**What to work on:**
From the data below, copy exactly the lines that lie between the one holding "refractive index along the b axis at 589 nm: 2.27" and the one holding "refractive index n for 589 nm light polarised at 41°", including both, and nothing more.

**Stored items:**
• • •

Computed values

Calculations on neutral V_{Ba} (site 2 of 2) in 6H-LiBa3Ru2O9 (30 atoms per supercell, pure elements as reference) with DFT (PBE) (remark: not the ground state; doubtful) yield a defect formation energy of 6.73 eV.
With DFT-LDA, we obtain for a neutral Hg vacancy (next to 1 S and 3 Te) in Hg2STe (P63mc) (32-atom cell, from the pure elements) (remark: doubtful: it includes the strain energy of another functional's geometry) a defect formation energy of 1.52 eV.
With PET-OMat-S+D3(BJ) (machine-learned potential), we obtain for neutral Te_{S} in Cd3SSeTe (P3m1) (-1.5% biaxial epitaxial strain on (0001) (ordered-phase indexing), 24-atom simulation cell, elemental phases as reference) a defect formation energy of 0.72 eV.
With vdW-DF2, we obtain for neutral V_{Nb} in sulvanite Cu3NbS4 (P-43m) (32 atoms per supercell, pure elements as reference) a defect formation energy of 5.63 eV.
With MACE-MPA-0 (machine-learned potential), we obtain for neutral Co_{i} in Co3NiSi8 (I4/mmm) (24 atoms per supercell, pure elements as reference) a defect formation energy of 0.22 eV.
Calculations on neutral V_{Ge} in GeSi2N4 (P21/m) (28 atoms per supercell, pure elements as reference) with vdW-DF-cx (remark: doubtful: it includes the strain energy of another functional's geometry) yield a defect formation energy of 8.77 eV.
Calculations on neutral Cs_{i} in Cs2PbO3 (Cmcm) (36 atoms per supercell, pure elements as reference) with DFT (PBEsol) (remark: doubtful) yield a defect formation energy of 1.17 eV.
Calculations on neutral V_{Co} in Heusler Co2FeSi (32 atoms per supercell, pure elements as reference) with DFT (PBEsol) yield a defect formation energy of 0.74 eV.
First-principles data

W4S4TeSe3 (Cm)
functional: rev-vdW-DF2
E_f: -0.67 eV per atom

First-principles data

Calculations on SrC$_{2}$O$_{2}$N$_{2}$ in No. 161 with HSE06 hybrid DFT yield a computed lowest direct bandgap of 5.40 eV and a computed fundamental gap including spin–orbit effects of 5.38 eV.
BeCdTe2 in P-4m2
functional: r2SCAN shifted to the HSE06 gap with spin–orbit coupling
refractive index at 589 nm (E ⊥ c): 2.92
refractive index along the c axis at 589 nm: 2.98

GaGd4SbS9 in Aea2
functional: r2SCAN shifted to the HSE06 gap
real part of the refractive index for E ∥ a at 589 nm: 2.91
refractive index along the b axis at 589 nm: 2.83
refractive index along the c axis at 589 nm: 2.75

K2AsH in Cmcm
functional: r2SCAN+rVV10 shifted to the HSE06 gap
real part of the refractive index for E ∥ a at 589 nm: 2.51
refractive index along the b axis at 589 nm: 1.94
refractive index along the c axis at 589 nm: 2.51

RaInIO6 in P312
functional: r2SCAN shifted to the HSE06 gap
refractive index at 589 nm (E ⊥ c): 1.82
refractive index along the c axis at 589 nm: 1.80

Mn3NaRb2F12 in P-1
functional: r2SCAN+U shifted to the HSE06 gap
n (λ = 589 nm, E at 42° to a): 1.53
refractive index n at 19° from [010] (λ = 589 nm): 1.55
refractive index n for 589 nm light polarised at 42° to the c axis: 1.56

MgPb2Br6 in C2/m
functional: r2SCAN+rVV10 shifted to the HSE06 gap
refractive index n for 589 nm light polarised at 26° to the c axis: 2.26
refractive index along the b axis at 589 nm: 2.27
n (λ = 589 nm, E at 24° to a): 2.31

BiN2F3 in P21/m
functional: r2SCAN shifted to the HSE06 gap with spin–orbit coupling
refractive index n for 589 nm light polarised at 21° to the c axis: 1.56
refractive index along the b axis at 589 nm: 1.61
n (λ = 589 nm, E at 17° to a): 1.72

WCa2N3 in P-1
functional: r2SCAN shifted to the HSE06 gap
refractive index n at 37° from [010] (λ = 589 nm): 2.63
n (λ = 589 nm, E at 22° to a): 2.81
refractive index n for 589 nm light polarised at 41° to the c axis: 3.03

GeTa3P6O24 in R3
functional: r2SCAN shifted to the HSE06 gap
refractive index at 589 nm (E ⊥ c): 1.71
refractive index along the c axis at 589 nm: 1.42

VInTe3 in P21/m
functional: r2SCAN+rVV10 shifted to the HSE06 gap
refractive index at 589 nm for light polarized nearly perpendicular to the ab plane: 3.54
refractive index along the b axis at 589 nm: 3.65
n (λ = 589 nm, E at 9° to a): 4.15

Ba2BN2Cl in R-3m
functional: r2SCAN shifted to the HSE06 gap
refractive index at 589 nm (E ⊥ c): 1.87
refractive index along the c axis at 589 nm: 1.96

ZnGdCsTe3 in Cmcm
functional: r2SCAN+rVV10 shifted to the HSE06 gap
real part of the refractive index for E ∥ a at 589 nm: 2.97
refractive index along the b axis at 589 nm: 2.65
refractive index along the c axis at 589 nm: 2.92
Tl2PbICl3 [Cm] was studied in HSE06, where its formation energy equals -1.0 eV/atom.

TiNbPtAl3 [Amm2] was studied in PBEsol, where its formation energy equals -0.6 eV/atom.

WNb3SSe7 [P3m1] was studied in LDA (remark: doubtful: it includes the strain energy of another functional's geometry), where its formation energy equals -0.8 eV/atom.

Within r2SCAN+rVV10, Fe6MnPdB4 [Amm2] is found to have a formation energy of -0.2 eV/atom.

InGa2AlP4 [C2/m] was studied in MACE-MPA-0 (machine-learned potential), where its formation energy equals -0.1 eV/atom.

Within PBEsol, Cu3NCl2I [Pm] is found to have a formation energy of -0.1 eV/atom.

MgAgSn2 [P4/mmm] was studied in r2SCAN+rVV10 (remark: doubtful: it includes the strain energy of another functional's geometry), where its formation energy equals 0.0 eV/atom.

Y3Fe2Hg [P4/mmm] was studied in HSE06 (remark: not the ground state; doubtful), where its formation energy equals -0.2 eV/atom.

In2BiSe [R-3m] was studied in HSE06, where its formation energy equals -0.2 eV/atom.

Within HSE06, Mo2W3N5 [P-6m2] (remark: doubtful: it includes the strain energy of another functional's geometry) is found to have a formation energy of -0.1 eV/atom.

Zr2ZnAl [Cmmm] was studied in PBEsol, where its formation energy equals -0.4 eV/atom.

Within PBEsol, WVC2 [P31m] is found to have a formation energy of 0.0 eV/atom.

crystal & space group & case & functional & remark & result \\
\hline
substrate-free Hf0.5Zr0.5O2 film 5 cation layers thick, cut parallel to the (111) plane of the monoclinic P21/c crystal & - & Hf/Zr alternating plane by plane, after adsorption of 2 H2O per side per 49 Å² cell & r²SCAN on r²SCAN+rVV10 geometries & the same calculation in r2SCAN+rVV10 missed its lab check & surface energy per unit area (mean of both faces, relative to the crystal and free H2O at 0 K) 0.4 J/m2; ΔE per adsorbed H2O with respect to the clean film (negative when adsorption is favored) -1.607 eV \\
Ru & P6_3/mmc & (30-32)-oriented surface, non-reconstructed, misoriented from (10-11), terraces capped by a narrowly spaced plane pair, energetically preferred edge termination at the PBEsol level, its lowest-coordination site being Ru with 8 nearest neighbors & RPBE on rescaled PBEsol geometries & not checked against measurements & surface energy per unit area 2.7 J/m2 \\
a free-standing (001) film of 6 cation layers cut from tetragonal (P42/nmc) ZrO2 & - & indexed on a 3.6 × 3.6 × 5.2 Å cell, with 1 × (3 O replaced by 2 N) on each face per 26 Å² cell & PBEsol on r²SCAN+rVV10 geometries & not checked against measurements; it may have no barrier to the lower form; only metastable & surface energy per unit area (mean of both faces, relative to the crystal and free NH3 and H2O at 0 K) 4.8 J/m2; E_form referenced to monoclinic P21/c bulk and free molecular NH3 and H2O at 0 K 1369.9 meV per cation; ΔE per 3 O → 2 N substitution (vs. bare film, NH3 in, H2O out, negative if favorable) 5.563 eV; absolute electrostatic potential energy difference between the vacuum regions on either side of the slab 0.01 eV \\
TaSi2 & P6_422 & (10-12)-oriented surface, outer planes as cut: Si/Si2/Si/TaSi at depths of 0.0/0.5/0.9/1.3 Å & rev-vdW-DF2 & not checked against measurements & surface energy per unit area (at mid-range chemical potentials) 2.2 J/m2; surface energy per unit area (Si-poor limit) 2.3 J/m2; surface energy per unit area (Si-rich limit) 2.1 J/m2 \\
Ni2Al3 & P-3m1 & (0001) surface, outer planes as cut: Ni/Al/Al/Ni at depths of 0.0/1.0/2.4/3.5 Å, axes: 4.0 × 4.0 × 4.9 Å & RPBE//rev-vdW-DF2 & not checked against measurements & surface energy per unit area (at mid-range chemical potentials) 2.7 J/m2 \\
free-standing rock-salt (Fm-3m) MgO(110) slab with 10 cation layers & - & 2×2 cell, with 1 × (3 O replaced by 2 N) on each face per 50 Å² cell & one-shot HSE06 on r²SCAN+rVV10 orbitals and geometries & not checked against measurements & surface energy per unit area (mean of both faces, relative to the crystal and free NH3 and H2O at 0 K) 4.8 J/m2; energy relative to the bulk rock salt (Fm-3m) phase and free NH3 and H2O at 0 K 745.1 meV per cation; ΔE per 3 O → 2 N substitution (vs. bare film, NH3 in, H2O out, negative if favorable) 7.443 eV; Δ(E_vac − E_VBM) relative to the bare film (bulk VBM, mean of the two faces) -0.13 eV \\
Pt2Si & I4/mmm & (211)-oriented surface, outer planes as cut: Pt/Si/Pt/Pt at depths of 0.0/0.4/0.8/1.7 Å, axes: 4.0 × 4.0 × 6.0 Å & optB88-vdW//rev-vdW-DF2 & not checked against measurements & surface energy per unit area 1.9 J/m2 \\
(100)-cut slab of alpha-PbO2-type GeO2 (Pbcn) with 8 cationic layers and vacuum on both sides & - & indices in the a, b, c = 4.3, 5.3, 4.8 Å setting, adsorbate-free & r²SCAN+rVV10 & not checked against measurements & surface energy per unit area (mean of both faces) 2.1 J/m2; energy relative to bulk rutile (P42/mnm) 516.8 meV per cation; energy of the bulk counterpart above bulk rutile (P42/mnm) 99.7 meV per cation; absolute electrostatic potential energy difference between the vacuum regions on either side of the slab 0.00 eV \\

We ran PBEsol on beta-trisilicon tetranitride [P63/m, #176] (starting from the P63 structure) and found that its energy relative to the I-43d structure is -84.00 meV/atom. We ran optB86b-vdW on γ-trigermanium tetranitride [Fd-3m, #227] (remark: doubtful: it includes the strain energy of another functional's geometry) and found that its energy relative to the I-43d structure is 14.44 meV/atom.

With r2SCAN, we obtain for monoclinic Sc4Y3LaO12 (Pm) an elastic constant C44 of 103 GPa, an elastic constant C55 of 84.5 GPa, an elastic constant C66 of 83.5 GPa, an elastic constant C15 of 8.4 GPa, an elastic constant C25 of -1.9 GPa and an elastic constant C35 of 2.2 GPa.
Calculations on trigonal CdMg4S5 (P3m1) with r2SCAN yield an elastic constant C11 of 88.5 GPa, an elastic constant C12 of 49.9 GPa, an elastic constant C13 of 43.0 GPa, an elastic constant C33 of 89.6 GPa, an elastic constant C44 of 18.4 GPa and an elastic constant C14 of -0.1 GPa.
Calculations on monoclinic Ti6Ba2O11N2 (Cm) with r2SCAN yield an elastic constant C46 of 9.9 GPa.
With r2SCAN, we obtain for cubic Cu3La3Sb4 (I-43d) an elastic constant C11 of 141 GPa, an elastic constant C12 of 40.4 GPa and an elastic constant C44 of 48.3 GPa.
With r2SCAN, we obtain for cubic Ga3Na4Ge3O12Cl (P-43n) an elastic constant C11 of 75.7 GPa, an elastic constant C12 of 46.9 GPa and an elastic constant C44 of 26.4 GPa.
With r²SCAN+rVV10 and r²SCAN, we obtain for orthorhombic CdAg2SiTe2Se2 (Fmm2) an elastic constant C11 of 70.7 GPa, an elastic constant C12 of 35.1 GPa, an elastic constant C13 of 44.6 GPa, an elastic constant C22 of 82.0 GPa, an elastic constant C23 of 46.5 GPa and an elastic constant C33 of 62.8 GPa.
With r2SCAN, we obtain for AgCuCdSiS4 (I-4) an elastic constant C11 of 97.9 GPa, an elastic constant C12 of 66.7 GPa, an elastic constant C13 of 61.6 GPa, an elastic constant C33 of 85.5 GPa, an elastic constant C44 of 29.8 GPa and an elastic constant C66 of 32.0 GPa.
With r2SCAN, we obtain for Na3MoO3N (Pmn21) an elastic constant C11 of 76.4 GPa, an elastic constant C12 of 43.7 GPa, an elastic constant C13 of 36.6 GPa, an elastic constant C22 of 75.3 GPa, an elastic constant C23 of 33.5 GPa and an elastic constant C33 of 47.6 GPa.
First-principles data

When MnFe₁₄Ga (space group Cmmm, No. 65) is calculated with r2SCAN meta-GGA, the d ln M/d ln V is 0.71 and the inverse volume compressibility is 152 GPa. When HfCoNiSi₂ (space group I-4m2, No. 119) is calculated with r2SCAN meta-GGA, the d ln M/d ln V is 1.72 and the inverse volume compressibility is 187 GPa. We ran r2SCAN meta-GGA on Ti₄SiBi₂ (space group I4/mcm, No. 140) and found that its d ln M/d ln V is 3.65 and its inverse volume compressibility is 86.0 GPa. When Ti₂FeIr₉ (space group P4/mmm, No. 123) is calculated with r2SCAN meta-GGA, the d ln M/d ln V is 0.85 and the inverse volume compressibility is 315 GPa. When NiPt(CN)6 (space group Fm-3m) is calculated with r2SCAN meta-GGA, the d ln M/d ln V is -0.31 and the inverse volume compressibility is 62.7 GPa. When Cu₂Cr₃HfSe₈ (space group R-3m, No. 166) is calculated with r2SCAN meta-GGA, the d ln M/d ln V is 0.57 and the inverse volume compressibility is 78.1 GPa. We ran r2SCAN meta-GGA on CaCu5-type YNi₅ and found that its d ln M/d ln V is 1.33 and its inverse volume compressibility is 164 GPa. We ran r2SCAN meta-GGA on La₂Co₂GeSi (space group P4mm, No. 99) and found that its d ln M/d ln V is 0.57 and its inverse volume compressibility is 53.0 GPa.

{"compound": "In₂S₃ (indium(III) sulfide)", "space_group": "R-3c, No. 167", "system": "(10-10) plane strained biaxially by -0.5%", "method": "DD-r2SCANH", "calculated Eg^dir [eV]": 2.049, "lab value": "unstrained In2S3 (β, tetragonal, spinel type, I41/amd): smallest direct gap 2.03 eV"}
{"compound": "GaSeF", "space_group": "C2/m", "method": "rVV10", "calculated Eg^dir [eV]": 1.793}
{"compound": "Cd4MgZnSe5Te", "space_group": "Cm", "method": "LDA", "calculated Eg^dir [eV]": 0.553}
{"compound": "K₂SrOsO₆", "space_group": "Fm-3m, No. 225", "method": "PBEsol", "remark": "doubtful: two programs disagree under PBEsol", "calculated Eg^dir [eV]": 1.038}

First-principles data

rhombohedral Hf3O in R-3c was studied in the RPA on formation and cohesion (on r²SCAN's orbitals), where its formation energy by the RPA equals -1.41 eV per atom and its cohesive energy by the RPA equals 6.79 eV per atom.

Q: What does r2SCAN+U shifted to the HSE06 gap give for tetragonal TlAc2CoO6 (P4mm)?
A: The static refractive index n(0) is 2.19, the high-frequency relative permittivity is 4.81, the refractive index n (λ = 589 nm) is 2.32, the double refraction at long wavelengths is 0.017, the birefringence at 589 nm is 0.012 and the direct absorption onset at α = 1 μm⁻¹ is 2.72 eV.

Task: estimate the r2SCAN+rVV10 shifted to the HSE06 gap result for CsSnBr3 (P4/mbm).
Answer: static refractive index n(0) 2.40, high-frequency relative permittivity 5.76, refractive index n (λ = 589 nm) 2.62, double refraction at long wavelengths 0.137, birefringence at 589 nm 0.099 and direct absorption onset at α = 1 μm⁻¹ 1.07 eV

crystal & case & theory & mean bond length from Co to the ligand's alcohol O [Å] & mean bond length from Co to the ligand's carboxyl O [Å] & mean bond length from Co to water [Å] & number of hydrogen bonds donated to the outer waters & number of hydrogen bonds accepted from the outer waters \\
\hline
aqueous [Co(C6H5O7)(H2O)3] & octahedral, singlet, ligand bound by 1 alcohol O and 2 carboxyl O, protonated at carboxyl O; ligand, in any protonation state: citrate & B3LYP-D4/C-PCM with 12 explicit outer waters & 1.866 & 1.882 & 1.945 & 6 & 6 \\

Crystal, Symmetry, Method, Shear modulus [GPa], Young's modulus [GPa]
Ti2BN, "Cmcm, #63", DFT (r2SCAN), 164, 401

DFT results

Formula, Symmetry, Method, Volume [Å³ per atom]
CoMg7Zn, P-6, PET-OMat-S (machine-learned potential), 19.7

* Sc₅IrIn₄ [P4/mmm, no. 123], +1% biaxial strain parallel to (001): MACE-MPA-0 (machine-learned potential) strain energy per atom 0.758 meV per atom, half-trace of the in-plane stress tensor (compression negative) 0.538 GPa
* Ge₂N₂O [Cmc2₁, no. 36], uniaxially strained by +1.5% along [100], zero transverse strain: PET-MAD-S 1.6 (machine-learned potential) strain energy per atom 1.689 meV per atom, longitudinal stress in uniaxial tension (+) or compression (−) 2.632 GPa
* Hg5SSeTe3 [R3m], +0.8% biaxial strain in the (0001) plane: PBEsol strain energy per atom 0.939 meV per atom, half-trace of the in-plane stress tensor (compression negative) 0.608 GPa
* HfSn₄S₄Se₆ [P3m1, no. 156], -1% biaxial strain parallel to (0001): LDA strain energy per atom 2.258 meV per atom, half-trace of the in-plane stress tensor (compression negative) -1.451 GPa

Formula, Space group, Case, Theory, Remark, Result
palladium selenide Pd₃Se₄, C2/m, -, SG4, -, calculated band gap 0.00 eV
Ta-Co-Ni-Ti compound TaCoNiTi, F4̄3m, -, PET-OMat-S (machine-learned potential), -, heat of formation -0.23 eV atom⁻¹
Au-Ga compound Au₄Ga, I4̄2m, -, r2SCAN+D4, -, electronic DOS in a window of about ±0.2 eV centered on the Fermi energy 0.362 states/eV per atom
InGeP, R3m, -, DFT-LDA, -, bulk modulus 46 GPa
EuHCl (europium hydride chloride), P4/nmm, -, PBEsol+SOC, -, maximum site-projected spin moment 6.599 μ_B; maximum absolute site-resolved orbital moment m_orb 0.131 μ_B
Na₂H₄InO₄Cl, P4/nmm, -, mBJ, -, calculated lowest direct bandgap 6.342 eV
Pb₃Sn₂SSe₄, R3m, ε_biax = -3% in the (0001) plane, MACE-MPA-0 (machine-learned potential), -, V/N 27.9 Å³ per atom
InGaSTe, R3m, -, DFT-LDA, doubtful: it includes the strain energy of another functional's geometry, heat of formation -0.44 eV atom⁻¹
indium aluminum oxide InAlO₃, R3c, -, TASK, -, hole effective mass (harmonic mean over directions) 2.737 m_e
lithium magnesium oxide Li₃MgO, Pm3̄m, -, r2SCAN+rVV10, -, V/N 13.7 Å³ per atom
hafnium titanium carbide HfTi₂C₄, Immm, -, MACE-MPA-0 (machine-learned potential), -, heat of formation -0.11 eV atom⁻¹
tantalum iron boride TaFeB, Cmcm, at a pressure of 8 GPa, HSE06 hybrid DFT, -, electronic DOS in a window of about ±0.2 eV centered on the Fermi energy 0.181 states/eV per atom; spin polarization P close to the Fermi level -25.40 %; maximum site-projected spin moment 2.835 μ_B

• • •

**Answer space:**
refractive index along the b axis at 589 nm: 2.27
n (λ = 589 nm, E at 24° to a): 2.31

BiN2F3 in P21/m
functional: r2SCAN shifted to the HSE06 gap with spin–orbit coupling
refractive index n for 589 nm light polarised at 21° to the c axis: 1.56
refractive index along the b axis at 589 nm: 1.61
n (λ = 589 nm, E at 17° to a): 1.72

WCa2N3 in P-1
functional: r2SCAN shifted to the HSE06 gap
refractive index n at 37° from [010] (λ = 589 nm): 2.63
n (λ = 589 nm, E at 22° to a): 2.81
refractive index n for 589 nm light polarised at 41° to the c axis: 3.03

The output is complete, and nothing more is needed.